* **TASK BRIEF**
An exact reproduction of the lines from the one with "Calculations on Au" to the end of the data below is required. No other lines may be included.
┌──
With HSE06, we obtain for a neutral O-site vacancy (site 1 of 7) in O$_{7}$Sr$_{2}$V$_{2}$ in P$\bar{1}$ (44-atom cell) a mean outward shift of the defect site's first shell of neighbours of 0.305 Å and a largest shift of a host atom of 0.327 Å.
With r2SCAN, we obtain for the (110) facet of Nb$_{2}$TaW$_{3}$ in P4/mmm (4.5 Å film) a work function of 4.6 eV.
Calculations on Au substituting for Cd (site 1 of 2) in Mg5Cd3S8 in P-4 (1 in 6) with HSE06 (remark: doubtful: it includes the strain energy of another functional's geometry) yield a substitution energy of 3.0 eV.
With PBEsol, we obtain for the (11-20) surface of Sc2AsTe in P63/mmc (3.9 Å film) a surface energy of 0.9 J/m2.
With r2SCAN, we obtain for the (010) facet of GaSi$_{3}$Ti$_{2}$ in Amm2 (3.6 Å film) a work function of 4.7 eV.
With r2SCAN, we obtain for Ta4MoWO12 in C2/m (remark: doubtful: the cell and its end members may not have kept one structure) an energy of mixing from Ta2MoO6 and Ta2WO6 in the P-31m structure of -18.81 meV/atom.
Calculations on the (001) surface of HfNb2Sb in Cmcm (7.1 Å film) with HSE06 (remark: doubtful: it includes the strain energy of another functional's geometry) yield a surface energy of 2.0 J/m2.
With r2SCAN, we obtain for the (010) facet of N$_{2}$TiZr$_{2}$ in C2/m (9.2 Å film) a computed band gap of 0.0 eV.
Calculations on Pt on the Rh site in BiMg$_{2}$O$_{6}$Rh in R3 (1 in 4) with HSE06 (remark: doubtful: it includes the strain energy of another functional's geometry) yield a substitution energy of 1.8 eV.
Calculations on a neutral Nb-site vacancy (site 2 of 4) in As$_{2}$Nb$_{3}$P in Imm2 (36-atom cell, from the pure elements) with HSE06 (remark: doubtful: it includes the strain energy of another functional's geometry) yield a defect formation energy of 4.9 eV.
With PBEsol, we obtain for GeO$_{8}$Ti$_{2}$Zr in Cmm2 an energy of formation of -2.8 eV/atom.
With r2SCAN, we obtain for the (100) facet of AgInTi in C2/m (14.3 Å film) a mean distance to the nearest neighbour of 2.856 Å, a distance between the film's outermost nuclei of 12.33 Å and a shortest distance between two atoms of 2.789 Å.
└──
* **WORKED SOLUTION**
Calculations on Au substituting for Cd (site 1 of 2) in Mg5Cd3S8 in P-4 (1 in 6) with HSE06 (remark: doubtful: it includes the strain energy of another functional's geometry) yield a substitution energy of 3.0 eV.
With PBEsol, we obtain for the (11-20) surface of Sc2AsTe in P63/mmc (3.9 Å film) a surface energy of 0.9 J/m2.
With r2SCAN, we obtain for the (010) facet of GaSi$_{3}$Ti$_{2}$ in Amm2 (3.6 Å film) a work function of 4.7 eV.
With r2SCAN, we obtain for Ta4MoWO12 in C2/m (remark: doubtful: the cell and its end members may not have kept one structure) an energy of mixing from Ta2MoO6 and Ta2WO6 in the P-31m structure of -18.81 meV/atom.
Calculations on the (001) surface of HfNb2Sb in Cmcm (7.1 Å film) with HSE06 (remark: doubtful: it includes the strain energy of another functional's geometry) yield a surface energy of 2.0 J/m2.
With r2SCAN, we obtain for the (010) facet of N$_{2}$TiZr$_{2}$ in C2/m (9.2 Å film) a computed band gap of 0.0 eV.
Calculations on Pt on the Rh site in BiMg$_{2}$O$_{6}$Rh in R3 (1 in 4) with HSE06 (remark: doubtful: it includes the strain energy of another functional's geometry) yield a substitution energy of 1.8 eV.
Calculations on a neutral Nb-site vacancy (site 2 of 4) in As$_{2}$Nb$_{3}$P in Imm2 (36-atom cell, from the pure elements) with HSE06 (remark: doubtful: it includes the strain energy of another functional's geometry) yield a defect formation energy of 4.9 eV.
With PBEsol, we obtain for GeO$_{8}$Ti$_{2}$Zr in Cmm2 an energy of formation of -2.8 eV/atom.
With r2SCAN, we obtain for the (100) facet of AgInTi in C2/m (14.3 Å film) a mean distance to the nearest neighbour of 2.856 Å, a distance between the film's outermost nuclei of 12.33 Å and a shortest distance between two atoms of 2.789 Å.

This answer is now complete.